What the exercise asks:
In the data, extract each line that holds the string "pure".
[[ Data to examine open ]]
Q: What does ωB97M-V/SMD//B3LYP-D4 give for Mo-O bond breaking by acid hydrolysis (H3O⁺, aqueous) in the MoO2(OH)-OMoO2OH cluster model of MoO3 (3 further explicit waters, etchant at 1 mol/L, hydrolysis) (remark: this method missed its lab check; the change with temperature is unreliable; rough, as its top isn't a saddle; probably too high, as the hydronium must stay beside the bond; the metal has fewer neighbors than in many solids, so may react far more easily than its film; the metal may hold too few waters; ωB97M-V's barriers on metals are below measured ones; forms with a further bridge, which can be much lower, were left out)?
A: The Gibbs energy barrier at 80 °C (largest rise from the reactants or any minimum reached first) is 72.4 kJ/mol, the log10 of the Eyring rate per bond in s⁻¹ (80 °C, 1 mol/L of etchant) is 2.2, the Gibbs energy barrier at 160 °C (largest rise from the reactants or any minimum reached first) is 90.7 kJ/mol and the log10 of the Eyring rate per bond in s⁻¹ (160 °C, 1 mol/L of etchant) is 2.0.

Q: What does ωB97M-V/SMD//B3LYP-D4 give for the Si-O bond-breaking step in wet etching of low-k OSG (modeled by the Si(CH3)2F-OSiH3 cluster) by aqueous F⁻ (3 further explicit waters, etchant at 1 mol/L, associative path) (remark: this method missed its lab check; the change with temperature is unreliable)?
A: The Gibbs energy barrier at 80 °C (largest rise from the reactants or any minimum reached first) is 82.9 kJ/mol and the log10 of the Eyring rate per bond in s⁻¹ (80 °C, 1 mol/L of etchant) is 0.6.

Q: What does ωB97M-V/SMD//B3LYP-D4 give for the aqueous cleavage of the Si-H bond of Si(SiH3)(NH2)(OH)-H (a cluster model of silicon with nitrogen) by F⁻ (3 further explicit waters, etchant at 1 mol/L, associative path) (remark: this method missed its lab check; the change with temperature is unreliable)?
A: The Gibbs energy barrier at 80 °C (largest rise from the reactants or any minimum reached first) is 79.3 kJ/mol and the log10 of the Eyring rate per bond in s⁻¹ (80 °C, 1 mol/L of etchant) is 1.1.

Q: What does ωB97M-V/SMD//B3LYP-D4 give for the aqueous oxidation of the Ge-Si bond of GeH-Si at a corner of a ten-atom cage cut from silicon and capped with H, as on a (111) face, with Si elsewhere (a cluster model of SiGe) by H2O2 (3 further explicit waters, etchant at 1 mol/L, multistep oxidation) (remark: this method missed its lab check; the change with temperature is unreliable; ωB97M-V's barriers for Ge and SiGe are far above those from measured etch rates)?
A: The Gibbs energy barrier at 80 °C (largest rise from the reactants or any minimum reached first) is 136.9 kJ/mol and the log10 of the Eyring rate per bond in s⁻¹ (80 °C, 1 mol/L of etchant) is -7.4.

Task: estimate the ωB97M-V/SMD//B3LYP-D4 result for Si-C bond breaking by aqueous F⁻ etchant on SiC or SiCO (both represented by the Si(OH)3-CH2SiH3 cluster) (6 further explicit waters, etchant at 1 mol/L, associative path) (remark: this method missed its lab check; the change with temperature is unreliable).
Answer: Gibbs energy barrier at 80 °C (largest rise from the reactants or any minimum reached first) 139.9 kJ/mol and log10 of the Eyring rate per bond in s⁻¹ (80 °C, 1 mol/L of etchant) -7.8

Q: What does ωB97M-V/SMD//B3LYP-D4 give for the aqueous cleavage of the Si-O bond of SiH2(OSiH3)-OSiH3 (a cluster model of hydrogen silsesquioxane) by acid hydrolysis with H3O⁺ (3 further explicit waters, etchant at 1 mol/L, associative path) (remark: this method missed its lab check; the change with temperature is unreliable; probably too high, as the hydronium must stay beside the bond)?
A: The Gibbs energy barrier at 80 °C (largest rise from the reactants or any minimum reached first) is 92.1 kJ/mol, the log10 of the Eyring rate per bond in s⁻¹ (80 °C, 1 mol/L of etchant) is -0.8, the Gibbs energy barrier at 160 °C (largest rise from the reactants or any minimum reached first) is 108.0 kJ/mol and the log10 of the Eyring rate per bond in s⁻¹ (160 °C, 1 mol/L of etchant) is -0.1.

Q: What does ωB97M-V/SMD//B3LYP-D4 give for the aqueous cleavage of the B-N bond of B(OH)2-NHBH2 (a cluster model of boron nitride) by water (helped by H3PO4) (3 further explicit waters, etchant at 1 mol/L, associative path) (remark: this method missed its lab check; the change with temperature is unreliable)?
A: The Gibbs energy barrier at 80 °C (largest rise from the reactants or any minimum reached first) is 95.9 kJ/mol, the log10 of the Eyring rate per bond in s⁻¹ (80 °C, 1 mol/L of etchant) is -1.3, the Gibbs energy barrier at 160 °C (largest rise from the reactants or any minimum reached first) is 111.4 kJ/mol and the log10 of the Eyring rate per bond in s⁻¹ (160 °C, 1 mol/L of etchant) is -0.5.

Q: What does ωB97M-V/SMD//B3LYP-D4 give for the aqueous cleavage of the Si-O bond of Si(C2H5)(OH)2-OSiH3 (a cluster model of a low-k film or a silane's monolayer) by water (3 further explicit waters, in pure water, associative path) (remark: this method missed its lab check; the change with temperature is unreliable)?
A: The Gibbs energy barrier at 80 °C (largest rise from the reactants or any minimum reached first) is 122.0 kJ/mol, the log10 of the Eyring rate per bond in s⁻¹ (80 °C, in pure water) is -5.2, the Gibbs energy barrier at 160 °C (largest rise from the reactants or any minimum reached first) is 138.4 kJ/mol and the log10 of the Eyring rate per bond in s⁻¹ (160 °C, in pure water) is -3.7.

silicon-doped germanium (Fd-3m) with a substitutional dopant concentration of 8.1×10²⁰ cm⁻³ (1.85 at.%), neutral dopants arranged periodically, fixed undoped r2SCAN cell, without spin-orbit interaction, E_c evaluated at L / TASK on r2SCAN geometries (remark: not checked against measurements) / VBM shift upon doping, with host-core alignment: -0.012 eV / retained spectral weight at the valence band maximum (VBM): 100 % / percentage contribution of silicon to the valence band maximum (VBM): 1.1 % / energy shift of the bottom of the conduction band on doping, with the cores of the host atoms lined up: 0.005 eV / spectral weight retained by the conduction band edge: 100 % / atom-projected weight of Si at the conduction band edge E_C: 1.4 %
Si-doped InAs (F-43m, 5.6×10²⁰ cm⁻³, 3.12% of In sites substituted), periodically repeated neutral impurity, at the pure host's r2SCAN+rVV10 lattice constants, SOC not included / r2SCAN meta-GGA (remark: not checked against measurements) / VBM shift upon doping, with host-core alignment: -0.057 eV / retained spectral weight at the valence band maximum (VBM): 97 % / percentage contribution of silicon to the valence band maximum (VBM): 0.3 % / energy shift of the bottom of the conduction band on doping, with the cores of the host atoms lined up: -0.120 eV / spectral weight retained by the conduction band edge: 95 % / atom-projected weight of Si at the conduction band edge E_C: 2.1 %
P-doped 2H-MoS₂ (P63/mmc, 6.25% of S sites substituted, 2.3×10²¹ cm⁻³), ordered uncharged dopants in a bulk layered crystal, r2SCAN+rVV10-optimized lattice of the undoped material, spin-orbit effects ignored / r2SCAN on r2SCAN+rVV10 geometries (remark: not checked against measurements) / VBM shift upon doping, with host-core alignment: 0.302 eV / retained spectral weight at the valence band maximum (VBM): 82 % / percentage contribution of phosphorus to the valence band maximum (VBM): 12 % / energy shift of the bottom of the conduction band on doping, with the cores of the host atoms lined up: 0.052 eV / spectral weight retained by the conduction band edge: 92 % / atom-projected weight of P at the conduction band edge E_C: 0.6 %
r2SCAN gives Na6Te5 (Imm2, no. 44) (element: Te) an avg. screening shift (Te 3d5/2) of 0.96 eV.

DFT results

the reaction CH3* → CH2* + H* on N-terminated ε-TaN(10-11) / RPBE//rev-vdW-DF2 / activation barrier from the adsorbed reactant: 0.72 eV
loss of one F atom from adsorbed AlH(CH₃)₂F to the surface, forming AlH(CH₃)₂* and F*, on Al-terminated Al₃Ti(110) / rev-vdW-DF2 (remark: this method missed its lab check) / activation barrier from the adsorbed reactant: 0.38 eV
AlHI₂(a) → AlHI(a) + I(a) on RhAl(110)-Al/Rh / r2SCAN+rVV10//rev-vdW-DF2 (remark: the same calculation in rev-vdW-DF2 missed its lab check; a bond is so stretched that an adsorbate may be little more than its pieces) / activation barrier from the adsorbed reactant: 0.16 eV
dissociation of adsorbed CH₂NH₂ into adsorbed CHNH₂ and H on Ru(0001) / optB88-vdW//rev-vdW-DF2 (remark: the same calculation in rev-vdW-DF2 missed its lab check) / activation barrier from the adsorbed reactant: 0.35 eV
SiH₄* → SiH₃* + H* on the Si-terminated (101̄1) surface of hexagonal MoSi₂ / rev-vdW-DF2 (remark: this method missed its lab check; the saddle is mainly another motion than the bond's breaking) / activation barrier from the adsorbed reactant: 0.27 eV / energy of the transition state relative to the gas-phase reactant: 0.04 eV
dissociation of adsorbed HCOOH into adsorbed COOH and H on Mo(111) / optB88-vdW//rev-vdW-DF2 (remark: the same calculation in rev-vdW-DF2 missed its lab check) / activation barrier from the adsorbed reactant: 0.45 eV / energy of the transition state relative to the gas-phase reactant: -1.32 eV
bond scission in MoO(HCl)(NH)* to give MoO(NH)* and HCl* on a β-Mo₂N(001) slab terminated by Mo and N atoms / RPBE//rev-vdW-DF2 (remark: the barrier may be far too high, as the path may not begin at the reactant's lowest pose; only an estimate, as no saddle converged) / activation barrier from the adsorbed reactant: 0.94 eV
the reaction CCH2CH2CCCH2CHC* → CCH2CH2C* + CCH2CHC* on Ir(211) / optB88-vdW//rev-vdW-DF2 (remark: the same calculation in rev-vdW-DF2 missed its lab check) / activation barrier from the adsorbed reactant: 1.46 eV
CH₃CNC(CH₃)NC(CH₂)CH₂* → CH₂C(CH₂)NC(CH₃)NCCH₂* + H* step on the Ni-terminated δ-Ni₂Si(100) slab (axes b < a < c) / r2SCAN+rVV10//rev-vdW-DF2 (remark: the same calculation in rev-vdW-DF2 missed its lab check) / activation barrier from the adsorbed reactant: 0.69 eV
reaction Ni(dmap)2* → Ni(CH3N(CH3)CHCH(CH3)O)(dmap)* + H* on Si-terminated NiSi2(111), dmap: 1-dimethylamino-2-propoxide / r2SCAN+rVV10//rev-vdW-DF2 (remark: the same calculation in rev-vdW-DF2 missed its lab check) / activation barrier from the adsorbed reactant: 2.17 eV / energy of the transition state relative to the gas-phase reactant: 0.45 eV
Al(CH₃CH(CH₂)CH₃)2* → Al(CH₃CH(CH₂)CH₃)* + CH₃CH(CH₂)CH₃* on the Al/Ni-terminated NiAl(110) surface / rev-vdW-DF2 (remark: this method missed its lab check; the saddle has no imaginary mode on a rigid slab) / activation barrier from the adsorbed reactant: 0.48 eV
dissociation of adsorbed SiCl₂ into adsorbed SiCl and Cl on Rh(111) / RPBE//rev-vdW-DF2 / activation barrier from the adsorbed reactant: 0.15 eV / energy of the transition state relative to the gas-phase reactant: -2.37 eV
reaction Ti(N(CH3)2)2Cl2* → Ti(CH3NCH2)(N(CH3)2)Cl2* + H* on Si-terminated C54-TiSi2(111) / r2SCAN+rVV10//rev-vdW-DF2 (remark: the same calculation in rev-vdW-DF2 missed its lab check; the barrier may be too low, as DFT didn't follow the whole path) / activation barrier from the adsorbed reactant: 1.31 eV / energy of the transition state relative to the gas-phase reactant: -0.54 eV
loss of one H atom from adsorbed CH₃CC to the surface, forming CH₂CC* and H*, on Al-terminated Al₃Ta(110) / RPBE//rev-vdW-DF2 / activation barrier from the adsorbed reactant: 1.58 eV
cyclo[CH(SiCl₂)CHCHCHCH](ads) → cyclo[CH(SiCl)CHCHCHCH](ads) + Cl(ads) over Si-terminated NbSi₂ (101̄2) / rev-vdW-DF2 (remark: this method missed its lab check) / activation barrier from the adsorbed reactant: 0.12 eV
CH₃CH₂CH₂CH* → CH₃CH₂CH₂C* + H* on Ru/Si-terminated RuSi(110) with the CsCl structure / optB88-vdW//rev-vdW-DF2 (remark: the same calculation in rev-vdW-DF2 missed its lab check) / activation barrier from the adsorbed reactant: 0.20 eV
[[ Data to examine closed ]]
Exercise answer:
Q: What does ωB97M-V/SMD//B3LYP-D4 give for the aqueous cleavage of the Si-O bond of Si(C2H5)(OH)2-OSiH3 (a cluster model of a low-k film or a silane's monolayer) by water (3 further explicit waters, in pure water, associative path) (remark: this method missed its lab check; the change with temperature is unreliable)?
A: The Gibbs energy barrier at 80 °C (largest rise from the reactants or any minimum reached first) is 122.0 kJ/mol, the log10 of the Eyring rate per bond in s⁻¹ (80 °C, in pure water) is -5.2, the Gibbs energy barrier at 160 °C (largest rise from the reactants or any minimum reached first) is 138.4 kJ/mol and the log10 of the Eyring rate per bond in s⁻¹ (160 °C, in pure water) is -3.7.
Si-doped InAs (F-43m, 5.6×10²⁰ cm⁻³, 3.12% of In sites substituted), periodically repeated neutral impurity, at the pure host's r2SCAN+rVV10 lattice constants, SOC not included / r2SCAN meta-GGA (remark: not checked against measurements) / VBM shift upon doping, with host-core alignment: -0.057 eV / retained spectral weight at the valence band maximum (VBM): 97 % / percentage contribution of silicon to the valence band maximum (VBM): 0.3 % / energy shift of the bottom of the conduction band on doping, with the cores of the host atoms lined up: -0.120 eV / spectral weight retained by the conduction band edge: 95 % / atom-projected weight of Si at the conduction band edge E_C: 2.1 %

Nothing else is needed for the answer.